:: WHAT TO WORK ON ::
Report every line of the listing below in which the string "thin" occurs.

===== DATASET EXTRACT

Computed values

DFT (r2SCAN) gives Cu9GaSc2 (space group P4/mmm) a B0 of 124 GPa.

DFT (PBEsol) predicts that Au2Mo2O7 (space group P-1) has a B0 of 32 GPa.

{"formula": "ordered PbGe3.5Si0.5", "sg": "Imm2, orthorhombic", "xc": "PET-OMAD-S (machine-learned potential)", "elastic-constant Debye temperature TD [K]": 233.2}
{"formula": "SrCaCdGa", "sg": "F-43m", "xc": "DFT-PBEsol", "elastic-constant Debye temperature TD [K]": 228.9}
{"formula": "B2AsSb", "sg": "R3m", "xc": "DFT-PBEsol", "elastic-constant Debye temperature TD [K]": 545.6}
{"formula": "Ru2VZn", "sg": "P4/mmm, tetragonal", "xc": "DFT-PBEsol", "elastic-constant Debye temperature TD [K]": 428.0}
{"formula": "Bi3Ca2", "sg": "Immm, orthorhombic", "xc": "DFT-PBEsol", "elastic-constant Debye temperature TD [K]": 142.4}
{"formula": "Ag2Cl4Pb", "sg": "C2/m, monoclinic", "xc": "GFN1-xTB (tight binding)", "elastic-constant Debye temperature TD [K]": 138.7}
{"formula": "MgO6Sr5", "sg": "C2/m, monoclinic", "xc": "DFT-PBEsol", "elastic-constant Debye temperature TD [K]": 447.9}
{"formula": "Ir2NiTa", "sg": "P4/mmm, tetragonal", "xc": "DFT-HSE06", "elastic-constant Debye temperature TD [K]": 396.9}
{"formula": "AuTiZr", "sg": "I4mm, tetragonal", "xc": "DFT-HSE06", "elastic-constant Debye temperature TD [K]": 315.1}
{"formula": "AlN5Sc2Y2", "sg": "Immm, orthorhombic", "xc": "DFT-PBEsol", "elastic-constant Debye temperature TD [K]": 715.1}
{"formula": "Cl5Cs2STa", "sg": "I4mm, tetragonal", "xc": "DFT-PBEsol", "elastic-constant Debye temperature TD [K]": 128.8}
{"formula": "Li2InAsS4", "sg": "I-42m", "xc": "DFT-PBEsol", "elastic-constant Debye temperature TD [K]": 264.6}
{"formula": "CNTiW", "sg": "Pmn21, orthorhombic", "xc": "DFT-PBEsol", "elastic-constant Debye temperature TD [K]": 679.7}
{"formula": "ordered Cs0.5K0.5LiTe", "sg": "P-3m1, trigonal", "xc": "DFT-PBEsol", "elastic-constant Debye temperature TD [K]": 179.9}
{"formula": "AlB4N5", "sg": "I-4m2, tetragonal", "xc": "DFT-PBEsol", "elastic-constant Debye temperature TD [K]": 1527}
{"formula": "InSc2Al2N5", "sg": "Imm2", "xc": "DFT-PBEsol", "elastic-constant Debye temperature TD [K]": 548.9}
{"formula": "TaRuAl", "sg": "I4mm", "xc": "DFT-PBEsol", "elastic-constant Debye temperature TD [K]": 393.3}
{"formula": "Cu2S4SiSr", "sg": "I-42m, tetragonal", "xc": "DFT-HSE06", "elastic-constant Debye temperature TD [K]": 294.3}
{"formula": "AsBaPd", "sg": "P-6m2, hexagonal", "case": "at the lattice parameters of LiBaAs", "xc": "DFT-PBEsol", "elastic-constant Debye temperature TD [K]": 210.9}
{"formula": "ordered YTa0.5Nb0.5Se4", "sg": "C2, monoclinic", "xc": "DFT-PBEsol", "elastic-constant Debye temperature TD [K]": 244.9}
{"formula": "MgBeZn2S4", "sg": "P3m1", "xc": "DFT-PBEsol", "elastic-constant Debye temperature TD [K]": 382.5}
{"formula": "BeZn4Se4Te", "sg": "Imm2", "xc": "DFT-PBEsol", "elastic-constant Debye temperature TD [K]": 281.6}
{"formula": "C4V3Zr", "sg": "Pmm2, orthorhombic", "xc": "DFT-PBEsol", "elastic-constant Debye temperature TD [K]": 494.3}
{"formula": "Ag2S2SiTe2Zn", "sg": "Fmm2, orthorhombic", "xc": "MACE-MPA-0 (machine-learned potential)", "elastic-constant Debye temperature TD [K]": 172.7}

{"compound": "Co2PtSi2", "system": "thin (100)-oriented layer, about 13 Å thick (on the ordered crystal's own axes), with Ru for the outermost Co", "method": "HSE06", "calculated Eg [eV]": 0.00}
{"compound": "Sr3CaAu2O4Cl2", "space_group": "Pm", "method": "HSE06", "calculated Eg [eV]": 3.96}
{"compound": "ZrRuAl", "space_group": "Cmcm", "system": "(100) surface, 4.1 Å film", "method": "HSE06", "calculated Eg [eV]": 0.00}
{"compound": "(1 0 0)-oriented BaPtGa surface", "space_group": "P4/nmm", "system": "11.6 Å film", "method": "HSE12s", "calculated Eg [eV]": 0.00}
{"compound": "Pt5Pd", "space_group": "P4/mmm", "system": "(110) surface, 3.9 Å film", "method": "PBEsol+DMFT", "calculated Eg [eV]": 0.00}
{"compound": "(11-20)-oriented UBi2O6 surface", "space_group": "P-3m1", "system": "3.9 Å film", "method": "HSEsol", "calculated Eg [eV]": 3.84}
{"compound": "Sr3CaZn2", "system": "thin (110)-oriented layer, about 8 Å thick, with Cd for the outermost Ca", "method": "PBEsol", "calculated Eg [eV]": 0.00}
{"compound": "In2PSb", "space_group": "I-42d", "method": "HSE06", "calculated Eg [eV]": 0.70}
ordered Hf<sub>0.5</sub>Zr<sub>0.5</sub>O<sub>2</sub> in P-1, No. 2, Mg<sub>Zr</sub>, chemically ordered alloy | r2SCAN | Bader charge of the Mg atom (defect charge 0): 1.78 e | Bader charge of the Mg atom (defect charge -2): 1.78 e
4H-CSi in P6<sub>3</sub>mc, No. 186, Ti<sub>Si</sub>-V<sub>C</sub> associate, 4H polytype, charge -1, spin 1/2, on the hexagonal site of C and the quasi-cubic site of Si, about Cs symmetry, nucleus: Si with 4 C at 1.85 to 1.89 Å, 3.12 Å from the atom with the most spin, mean of 2 alike | DD-PBE0 on HSE06 geometries (remark: the isotropic part lacks core polarization) | isotropic ²⁹Si hyperfine coupling a: -10.8 MHz | axial ²⁹Si hyperfine coupling b (A∥ = a + 2b): 0.36 MHz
First-principles data

crystal, symmetry, method, "E_mix (ref. Pt3Cu2 and Pd3Cu2, both R-3m) [meV atom⁻¹]"
Pd5PtCu4, P2/m, HSE, 2.060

tetragonal Ag4TiS4 (space group I-42m); optB88-vdW (remark: doubtful: it includes the strain energy of another functional's geometry); formation energy: -0.56 eV/atom
orthorhombic NbReCo2P2 (space group Pmn21); PBE; formation energy: -0.63 eV/atom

First-principles data

TaF3Cl (Pm-3m); GGA-PBEsol; νH: 0.362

rhombohedral perovskite AlBiO3, external pressure of 5 GPa / HSE06 / calculated band gap: 3.94 eV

==========

:: OUTPUT FOR THIS EXERCISE ::
{"compound": "Co2PtSi2", "system": "thin (100)-oriented layer, about 13 Å thick (on the ordered crystal's own axes), with Ru for the outermost Co", "method": "HSE06", "calculated Eg [eV]": 0.00}
{"compound": "Sr3CaZn2", "system": "thin (110)-oriented layer, about 8 Å thick, with Cd for the outermost Ca", "method": "PBEsol", "calculated Eg [eV]": 0.00}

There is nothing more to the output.